TASK
Transcribe exactly the lines from the one holding "O 9.767 7.839 27.308" to the end of the data below, including both of those lines and no others.

Stored entries:
Relaxed structures: W3Mg on amorphous SiO2

The learned potential PET-MAD made the oxide and the electrode by melting and quenching. DFT then relaxed the atoms toward forces of 0.1 eV/Å.

A periodic stack of oxide and electrode (Mg17O68Si34W52), relaxed in r2SCAN:
171
Lattice="10.5 0 0 0 10.5 0 0 0 25.1249" pbc="T T T"
Si 6.841 4.273 0.08
O 9.447 2.274 0.215
Si 4.013 5.319 0.155
O 5.574 5.168 0.437
O 3.225 3.959 0.555
Si 0.521 6.557 0.592
O 0.819 4.962 0.715
O 9.409 6.775 0.666
O 7.977 10.008 0.734
O 5.539 9.111 0.761
Si 4.107 9.899 0.959
O 3.55 6.557 1.057
O 7.934 4.602 1.226
O 1.221 2.393 1.373
Si 1.841 3.896 1.39
O 4.247 0.867 1.661
Si 10.146 2.071 1.659
Si 8.482 6.026 1.759
O 1.253 7.318 1.828
O 3.229 9.008 1.971
O 9.791 0.574 2.215
O 7.192 6.91 2.205
Si 2.834 7.458 2.186
Si 8.308 10.385 2.286
O 7.238 0.934 2.843
O 9.68 3.168 2.765
O 2.157 4.33 2.927
O 9.48 5.929 3.031
Si 4.314 1.43 3.185
O 8.148 9.07 3.258
Si 7.157 7.812 3.549
O 5.476 2.525 3.639
O 2.905 1.963 3.719
O 3.315 7.004 3.667
O 4.966 0.255 4.137
O 5.678 8.118 4.094
Si 2.286 3.371 4.238
Si 6.468 1.25 4.29
Si 9.775 3.172 4.395
Si 9.356 6.204 4.615
O 0.828 3.04 4.803
O 7.822 6.869 4.761
Si 4.358 7.418 4.855
O 8.869 2.074 5.005
O 9.337 4.637 5.169
O 10.363 7.239 5.26
O 3.141 4.07 5.427
O 5.022 6.245 5.787
O 3.658 8.516 5.831
Mg 5.065 4.015 6.139
Mg 4.7 10.263 6.059
Mg 8.199 0.977 6.377
Mg 6.98 6.852 6.637
Si 2.473 4.487 7.102
W 10.39 8.087 7.074
W 9.128 4.165 7.425
W 2.679 8.928 7.71
Mg 4.306 6.38 7.839
W 3.032 0.959 8.147
W 0.507 0.28 8.29
W 5.764 1.661 8.326
W 0.95 3.024 8.305
W 8.552 9.326 8.37
W 1.363 6.317 8.467
W 6.907 4.576 8.615
W 9.131 6.504 8.765
W 8.505 2.184 8.909
W 4.008 3.499 9.027
W 4.802 9.574 9.025
W 6.509 7.569 9.362
W 0.566 8.475 9.744
W 9.788 4.163 10.157
W 2.176 4.857 10.383
W 3.357 7.544 10.377
Mg 7.006 0.22 10.475
W 1.663 2.075 10.503
W 4.449 1.506 10.599
W 4.988 5.479 10.57
W 2.537 10.012 10.609
W 10.087 0.08 10.663
W 6.692 3.298 10.75
W 8.552 8.373 10.887
W 7.753 5.813 11.047
W 0.2 6.352 11.414
Mg 9.059 2.113 11.78
W 5.86 7.798 11.912
W 3.897 3.531 12.19
W 1.012 3.811 12.714
W 0.233 8.917 12.71
Mg 4.905 10.449 12.747
W 3.292 6.069 12.807
Mg 1.992 0.982 13.046
W 6.609 2.248 13.13
W 8.873 4.45 13.063
W 2.853 8.611 13.138
W 7.817 10.039 13.091
W 6.219 5.164 13.229
W 8.38 7.237 13.27
W 0.508 6.564 13.988
W 9.482 1.682 14.384
W 5.499 8.288 14.352
W 4.4 2.4 14.504
W 2.523 4.332 14.771
W 9.081 9.116 14.972
W 6.485 0.296 15.188
W 8.014 5.704 15.239
W 1.107 9.727 15.223
W 10.192 3.938 15.349
W 3.607 10.412 15.275
W 7.407 3.039 15.351
W 1.655 1.948 15.618
Mg 2.893 7.298 15.685
Mg 5.139 5.104 15.882
Mg 10.29 7.111 16.654
Mg 9.057 0.881 16.947
Mg 7.038 8.461 16.869
Mg 4.896 1.716 17.19
Mg 1.665 4.197 17.599
Mg 2.109 10.395 17.909
O 9.086 0.519 18.991
O 7.197 9.215 19.108
Si 0.19 0.869 19.522
O 6.495 6.471 19.597
O 2.993 10.163 19.596
O 1.672 4.512 19.731
Si 7.8 0.131 19.903
O 7.04 1.546 20.007
O 4.588 1.705 19.952
Si 6.903 7.935 20.138
O 10.498 2.435 20.221
O 5.819 3.961 20.214
Si 3.429 0.748 20.629
Si 5.843 2.404 20.676
Si 1.33 3.142 20.773
Si 6.51 5.303 20.791
O 0.204 10.39 20.86
O 2.371 1.957 21.027
Si 1.824 5.509 21.121
O 3.322 6.071 21.185
O 8.19 7.694 21.152
O 7.984 4.825 21.28
O 6.052 8.671 21.326
O 0.881 6.765 21.518
O 8.052 10.233 21.465
O 1.452 4.197 22.034
O 5.714 6.01 22.025
O 3.969 0.142 22.052
Si 7.519 8.844 22.148
O 5.795 2.359 22.304
Si 0.344 10.067 22.41
Si 4.231 6.512 22.467
O 1.795 9.47 22.733
Si 8.666 4.766 22.756
O 9.948 8.726 22.788
Si 0.085 7.211 22.886
O 4.015 8.057 22.885
O 9.638 3.484 22.986
O 9.426 6.129 23.055
Si 3.362 9.539 23.071
O 0.031 0.899 23.3
O 8.03 1.557 23.306
Si 6.493 1.805 23.663
Si 9.482 2.052 23.741
O 3.76 5.612 23.717
O 7.296 8.686 23.727
O 7.445 4.702 23.787
O 5.981 0.354 24.123
O 0.985 7.102 24.248
O 3.439 10.003 24.62
Si 6.723 9.647 24.92
O 6.348 2.749 24.975

A periodic stack of oxide and electrode (Mg17O68Si34W52), relaxed in r2SCAN:
171
Lattice="10.5 0 0 0 10.5 0 0 0 27.2849" pbc="T T T"
O 6.547 7.627 0.11
O 5.081 5.378 0.303
Si 3.126 8.493 0.4
Si 4.894 3.85 0.799
O 9.023 3.983 0.853
Si 10.405 4.84 0.936
O 6.378 3.254 1.024
Si 5.551 6.754 1.023
O 1.25 3.972 1.191
O 4.224 7.653 1.25
O 6.998 10.025 1.196
O 2.532 9.621 1.38
Si 7.839 3.283 1.719
O 2.191 1.689 1.917
O 8.293 1.758 1.95
O 3.852 3.819 2.057
Si 2.313 3.274 2.183
O 10.209 5.853 2.181
Si 7.845 0.264 2.345
O 6.366 6.339 2.369
Si 2.37 0.212 2.534
O 9.16 9.869 2.591
O 7.6 4.077 3.121
O 1.107 10.293 3.44
O 3.651 0.294 3.533
Si 7.082 5.542 3.589
O 6.963 0.367 3.69
O 1.911 3.622 3.709
Si 10.011 6.394 3.683
O 0.012 7.916 3.702
Si 10.249 9.485 3.71
O 8.43 6.305 4.101
O 4.582 7.621 4.303
O 5.923 5.379 4.746
O 0.514 5.625 4.7
O 10.255 1.974 4.882
Si 1.762 4.642 4.952
Si 3.722 0.547 5.129
Si 4.585 6.204 5.145
O 3.2 5.388 5.169
O 9.681 9.892 5.179
Si 6.596 0.36 5.254
O 5.195 1.183 5.46
O 2.456 1.403 5.626
Si 4.859 8.521 5.664
O 6.278 9.304 5.672
Si 9.472 0.854 5.822
Si 1.042 2.115 5.935
O 3.674 9.596 5.88
O 7.869 1.008 6.08
O 1.377 3.671 6.211
O 4.756 7.111 6.58
O 0.144 1.149 7.022
Mg 4.146 7.1 8.6
Mg 0.836 10.202 8.575
Mg 4.029 0.333 8.895
Mg 8.402 5.046 9.18
Mg 7.451 0.958 9.28
Mg 0.305 7.314 9.253
Mg 0.075 2.691 9.459
Mg 5.947 3.838 10.035
Mg 3.155 3.221 10.12
Mg 5.826 9.001 10.127
Mg 2.337 5.846 10.598
W 2.533 8.776 10.658
W 2.065 0.821 10.793
Mg 8.49 7.861 11.005
W 9.917 0.176 11.151
W 5.228 6.461 11.231
W 5.246 1.406 11.258
W 8.429 2.68 11.271
W 10.042 5.238 11.385
W 7.515 5.192 11.996
W 7.412 10.452 11.998
W 0.649 7.747 12.111
W 0.532 2.638 12.201
W 4.352 9.732 12.417
W 4.458 4.425 12.575
W 3.345 7.168 12.848
W 3.309 2.017 12.862
W 6.529 7.918 13.036
W 1.268 10.312 13.006
W 6.551 2.666 13.122
W 1.31 5.066 13.166
W 9.205 1.321 13.8
W 9.133 6.603 13.809
W 9.083 9.154 13.778
W 9.084 3.924 13.942
W 6.239 0.08 14.26
W 6.262 5.376 14.257
W 1.391 2.502 14.731
W 1.386 7.765 14.707
W 3.289 10.473 14.759
W 3.281 5.233 14.917
W 4.431 7.976 15.166
W 4.47 2.691 15.272
W 0.521 10.473 15.479
W 0.426 5.303 15.602
W 7.119 7.967 15.713
W 7.114 2.558 15.835
W 8.26 0.056 16.078
W 8.206 5.296 16.171
W 9.798 8.019 16.392
W 9.948 2.671 16.523
W 5.291 0.045 16.669
W 5.311 5.377 16.69
W 2.364 9.12 17.003
W 2.528 1.223 17.135
W 2.277 3.896 17.145
W 2.527 6.582 17.063
W 5.004 7.827 17.724
W 4.764 2.568 17.812
W 10.298 10.388 17.968
W 7.545 6.874 18.1
W 7.112 1.305 18.203
Mg 10.27 5.245 18.271
W 7.696 9.41 18.325
Mg 7.217 4.029 18.525
W 0.828 2.333 18.688
Mg 4.06 5.253 19.156
Mg 4.199 10.425 19.204
O 8.998 6.158 19.548
Si 0.146 9.414 20.266
Mg 6.035 8.132 20.352
O 0.31 7.788 20.737
O 0.685 2.54 20.904
Si 9.758 6.582 20.89
O 1.491 10.347 21.048
O 0.155 5.235 21.242
O 9.482 9.691 21.477
Si 1.3 1.23 21.815
Si 10.451 3.752 21.8
O 8.904 3.352 21.888
O 8.634 6.746 22.096
O 6.323 3.084 22.441
O 2.571 1.992 22.521
O 6.137 7.627 22.554
O 8.007 0.927 22.683
Si 7.833 2.5 22.742
O 3.331 7.301 22.668
Si 9.366 0.047 22.797
O 0.152 1.032 22.956
O 3.145 4.654 23.07
O 0.709 3.706 23.241
Si 7.467 6.795 23.181
Si 2.266 3.317 23.432
Si 4.723 7.788 23.411
O 6.802 5.412 23.632
Si 3.136 6.096 23.808
Si 6.432 3.88 23.886
O 4.694 9.288 23.962
O 9.272 9.738 24.178
O 7.803 3.074 24.306
O 7.99 7.503 24.533
O 4.532 6.613 24.564
O 5.183 3.617 24.845
O 1.929 6.126 24.874
O 2.631 2.952 24.96
O 4.404 1.046 25.194
Si 9.117 8.496 25.152
O 0.043 7.793 25.355
Si 4.765 10.004 25.409
Si 4.111 2.59 25.489
O 6.254 9.879 25.998
Si 1.033 6.756 26.071
O 3.747 9.252 26.407
O 8.619 8.988 26.616
O 0.15 5.634 26.837
O 4.142 2.873 27.06
Si 7.104 9.125 27.141
O 1.967 7.494 27.171

A periodic stack of oxide and electrode (Mg17O68Si34W52), relaxed in r2SCAN:
171
Lattice="10.5 0 0 0 10.5 0 0 0 27.8392" pbc="T T T"
O 4.777 1.94 0.341
O 7.709 8.704 0.75
Si 9.142 7.949 0.945
O 2.566 0.826 1.249
Si 6.255 9.263 1.185
O 9.376 6.525 1.739
O 6.16 0.288 1.835
Si 5.386 1.717 1.819
O 9.95 8.97 1.855
O 5.8 8.116 2.205
O 0.357 0.717 2.43
O 6.038 3.144 2.372
O 1.483 6.325 2.448
O 3.741 4.744 2.61
Si 1.927 1.063 2.737
O 4.107 1.976 2.888
Si 10.421 6.028 2.908
Si 9.912 10.07 2.994
Si 4.638 3.526 3.209
O 10.306 4.437 3.211
Si 2.851 5.968 3.263
O 1.593 2.523 3.422
O 8.462 0.164 3.481
O 3.827 7.228 3.522
Si 5.358 7.733 3.682
O 2.521 10.483 3.821
Si 0.274 3.188 4.142
O 10.05 6.756 4.315
O 0.055 9.399 4.302
O 9.405 2.359 4.449
O 6.289 6.612 4.43
O 5.534 9.077 4.581
O 2.342 5.54 4.715
Si 8.421 1.12 4.82
O 4.785 3.77 4.78
O 6.873 1.557 5.202
Si 2.837 10.428 5.422
O 3.982 1.109 5.56
O 0.875 3.574 5.609
Si 9.877 6.804 5.928
Si 10.438 9.77 5.865
O 9.155 0.277 6.029
Si 1.737 4.874 6.04
Si 6.673 6.481 6.031
Si 5.511 1.324 6.118
O 3.571 9.132 6.136
O 8.297 6.414 6.227
Si 5.212 9.06 6.192
O 1.382 10.483 6.202
Si 4.703 4.111 6.365
O 5.879 5.188 6.618
O 0.58 5.902 6.604
O 10.127 8.313 6.55
O 3.154 4.447 6.818
O 5.978 7.766 6.774
O 5.818 10.414 6.877
O 5.231 2.673 7.061
Mg 4.411 2.212 9.121
Mg 2.149 8.271 9.22
Mg 7.416 3.195 9.373
W 9.693 7.579 9.528
Mg 1.335 1.623 9.658
Mg 7.746 10.171 9.768
W 2.397 5.035 10.288
W 9.292 5.14 10.446
W 6.804 6.1 10.485
W 3.495 0.058 10.697
W 4.139 6.895 10.795
W 0.054 9.681 10.853
W 5.098 4.224 10.953
W 9.52 2.038 11.122
W 0.781 6.796 11.366
W 6.042 1.653 11.471
W 5.564 8.915 11.619
W 8.333 7.807 11.656
W 3.073 2.524 11.818
W 0.657 3.855 12.058
W 7.663 3.525 12.233
W 2.298 8.853 12.179
W 8.292 0.322 12.461
W 3.125 5.323 12.667
W 1.031 0.911 12.944
W 6.221 6.11 12.997
W 4.276 0.165 13.09
W 9.279 5.513 13.085
W 10.16 8.658 13.281
W 5.018 3.342 13.52
W 4.101 7.789 13.774
W 6.863 9.082 13.811
W 9.593 2.735 14.025
W 1.32 6.576 14.206
W 6.73 1.446 14.502
W 1.647 3.698 14.592
W 8.537 7.301 14.816
W 1.959 9.561 14.771
W 7.255 4.428 14.949
W 9.384 10.487 14.93
W 3.553 1.769 15.068
W 3.94 5.132 15.222
W 5.756 7.129 15.604
W 4.927 9.918 15.582
W 9.756 5.016 15.86
Mg 0.92 1.38 16.001
W 3.174 7.831 16.334
W 0.194 7.972 16.283
W 8.452 2.049 16.363
W 5.455 3.412 16.489
W 7.638 9.417 16.564
W 1.619 5.705 16.818
W 2.744 3.233 17.14
W 7.693 6.492 17.145
W 5.972 1.024 17.317
Mg 3.056 0.091 17.573
W 10.478 3.368 17.605
W 10.282 9.976 17.852
Mg 4.503 5.678 17.992
Mg 5.417 8.519 18.069
Mg 7.582 3.927 18.335
Mg 9.912 5.968 18.709
W 8.454 8.467 18.689
Mg 1.755 7.908 18.805
Mg 8.558 1.238 19.19
Mg 4.571 2.713 19.219
Mg 1.269 1.619 19.314
Mg 1.885 4.603 19.453
Mg 6.005 0.133 20.025
Si 0.174 9.69 20.287
O 1.568 8.681 20.877
O 7.699 0.635 20.951
O 0.798 0.641 21.102
O 6.826 8.739 21.33
O 9.532 9.266 21.519
O 2.813 6.514 21.634
O 4.202 8.686 21.809
Si 8.05 9.848 21.827
O 5.404 6.327 21.881
Si 2.637 8.12 21.944
Si 5.642 7.939 22.135
O 1.386 2.758 22.357
Si 3.99 5.786 22.508
Si 0.84 1.246 22.583
O 3.549 4.228 22.579
Si 2.15 3.802 23.321
O 7.731 10.029 23.416
O 9.961 1.127 23.492
O 2.247 8.211 23.531
O 1.683 0.407 23.741
O 1.188 5.085 23.651
O 6.039 8.078 23.696
O 3.963 6.33 24.041
Si 6.921 9.161 24.508
Si 0.341 0.425 24.724
O 2.437 3.073 24.732
Si 3.011 7.434 24.755
O 10.017 6.719 25.01
Si 0.763 5.674 25.124
O 10.378 9.486 25.3
O 7.996 8.391 25.439
O 5.883 10.048 25.395
O 1.973 6.607 25.683
Si 9.561 8.12 25.732
O 3.824 8.427 25.706
O 0.517 1.569 25.878
Si 1.432 2.924 26.006
O 0.583 4.333 26.066
Si 4.62 9.664 26.352
O 3.528 0.349 26.598
O 2.385 2.696 27.283
O 9.767 7.839 27.308
Si 3.281 1.443 27.777
O 5.242 9.244 27.779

THE ANSWER
O 9.767 7.839 27.308
Si 3.281 1.443 27.777
O 5.242 9.244 27.779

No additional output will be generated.